**Task details**. Please find every line in the entries below that contains the string "nearest", and copy it.

**Data to use**.
****

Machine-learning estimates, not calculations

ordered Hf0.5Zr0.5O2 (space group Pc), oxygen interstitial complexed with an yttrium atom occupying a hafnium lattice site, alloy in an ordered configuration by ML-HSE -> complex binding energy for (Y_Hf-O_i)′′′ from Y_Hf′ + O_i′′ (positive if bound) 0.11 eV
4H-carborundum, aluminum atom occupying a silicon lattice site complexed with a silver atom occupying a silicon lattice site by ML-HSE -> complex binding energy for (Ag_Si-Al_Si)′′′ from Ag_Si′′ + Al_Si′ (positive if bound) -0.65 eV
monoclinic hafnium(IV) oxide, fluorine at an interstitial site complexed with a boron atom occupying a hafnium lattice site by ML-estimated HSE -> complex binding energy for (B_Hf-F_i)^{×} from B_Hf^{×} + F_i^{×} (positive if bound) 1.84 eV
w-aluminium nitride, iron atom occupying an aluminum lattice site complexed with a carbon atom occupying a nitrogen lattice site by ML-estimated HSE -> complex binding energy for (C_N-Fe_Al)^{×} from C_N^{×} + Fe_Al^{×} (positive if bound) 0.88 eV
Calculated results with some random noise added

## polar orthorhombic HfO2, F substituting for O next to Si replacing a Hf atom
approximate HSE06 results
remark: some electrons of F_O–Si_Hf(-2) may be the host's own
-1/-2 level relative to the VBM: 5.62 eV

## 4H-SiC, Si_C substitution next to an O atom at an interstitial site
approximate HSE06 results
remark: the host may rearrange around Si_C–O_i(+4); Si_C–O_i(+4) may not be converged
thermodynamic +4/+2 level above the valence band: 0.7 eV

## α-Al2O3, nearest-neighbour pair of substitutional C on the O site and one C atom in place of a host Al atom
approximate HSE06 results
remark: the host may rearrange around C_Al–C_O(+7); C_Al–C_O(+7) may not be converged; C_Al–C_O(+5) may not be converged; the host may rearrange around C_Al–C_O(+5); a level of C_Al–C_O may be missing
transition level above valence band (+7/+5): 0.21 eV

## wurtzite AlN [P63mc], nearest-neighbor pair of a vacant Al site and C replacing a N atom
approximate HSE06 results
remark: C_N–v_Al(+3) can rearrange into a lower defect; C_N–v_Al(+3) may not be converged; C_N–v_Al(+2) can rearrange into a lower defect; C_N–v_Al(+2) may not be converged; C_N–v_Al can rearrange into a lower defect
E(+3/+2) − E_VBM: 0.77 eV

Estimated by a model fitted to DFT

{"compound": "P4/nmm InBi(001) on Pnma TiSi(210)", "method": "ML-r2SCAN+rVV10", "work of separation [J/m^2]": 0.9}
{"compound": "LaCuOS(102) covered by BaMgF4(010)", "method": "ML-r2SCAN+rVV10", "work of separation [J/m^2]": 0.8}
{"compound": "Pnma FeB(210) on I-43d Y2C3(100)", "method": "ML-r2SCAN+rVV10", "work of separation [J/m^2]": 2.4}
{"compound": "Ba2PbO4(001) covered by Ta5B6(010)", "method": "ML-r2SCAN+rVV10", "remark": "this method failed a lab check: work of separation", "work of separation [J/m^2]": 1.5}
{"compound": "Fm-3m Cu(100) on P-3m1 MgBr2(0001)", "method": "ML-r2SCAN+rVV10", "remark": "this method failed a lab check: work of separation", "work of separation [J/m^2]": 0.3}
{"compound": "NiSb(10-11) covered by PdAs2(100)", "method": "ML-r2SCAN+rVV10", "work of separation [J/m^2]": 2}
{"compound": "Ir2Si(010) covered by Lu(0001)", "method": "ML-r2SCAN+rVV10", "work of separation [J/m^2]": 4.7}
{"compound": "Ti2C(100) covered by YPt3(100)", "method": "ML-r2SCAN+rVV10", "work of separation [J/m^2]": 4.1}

****

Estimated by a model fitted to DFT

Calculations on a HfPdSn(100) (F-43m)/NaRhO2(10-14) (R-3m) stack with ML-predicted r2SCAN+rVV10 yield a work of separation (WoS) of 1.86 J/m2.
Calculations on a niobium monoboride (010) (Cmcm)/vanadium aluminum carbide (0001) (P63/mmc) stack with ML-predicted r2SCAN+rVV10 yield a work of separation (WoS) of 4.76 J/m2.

****

**Solution to this exercise**.
## α-Al2O3, nearest-neighbour pair of substitutional C on the O site and one C atom in place of a host Al atom
## wurtzite AlN [P63mc], nearest-neighbor pair of a vacant Al site and C replacing a N atom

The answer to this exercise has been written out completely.